= EXERCISE PROMPT =
Examine the material below. Gather every line in which the string "space" appears.

= SUPPLIED RECORDS =
triclinic B2PbSe7Tl4 (space group P-1, no. 2), substitutional bromine impurity at the selenium site by ML-r2SCAN+rVV10 with HSE06 band edges (remark: further charges may be stable) → trap level E_t − E_v (+/0) 1.5 eV
monoclinic B4O9Rb2Si (space group C2, no. 5) by ML-DFT (r2SCAN) → E_f -2.6 eV per atom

N on As's site in B6As (R-3m) (in the growth that favours it most) was studied in ML-r2SCAN with HSE06 band edges (remark: further charges may be stable), where its formation energy with the Fermi level at midgap equals 2.6 eV.

Within ML-r2SCAN meta-GGA, B$_2$S$_3$ (P-4) is found to have a shear modulus G of 70 GPa.

the a-SiO$_2$/neodymium oxide/a-HfO$_2$ heterostructure was studied in ML-r2SCAN meta-GGA (remark: a learned potential made the glass; this method failed a lab check; the HfO2 is largely crystalline), where its V$_t$ shift equals -0.57 V.

Mg$_5$HfPd$_4$ (P4/mmm) was studied in ML-r2SCAN meta-GGA, where its estimated band-gap energy equals 0.0 eV.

= RESPONSE TO THIS TASK =
triclinic B2PbSe7Tl4 (space group P-1, no. 2), substitutional bromine impurity at the selenium site by ML-r2SCAN+rVV10 with HSE06 band edges (remark: further charges may be stable) → trap level E_t − E_v (+/0) 1.5 eV
monoclinic B4O9Rb2Si (space group C2, no. 5) by ML-DFT (r2SCAN) → E_f -2.6 eV per atom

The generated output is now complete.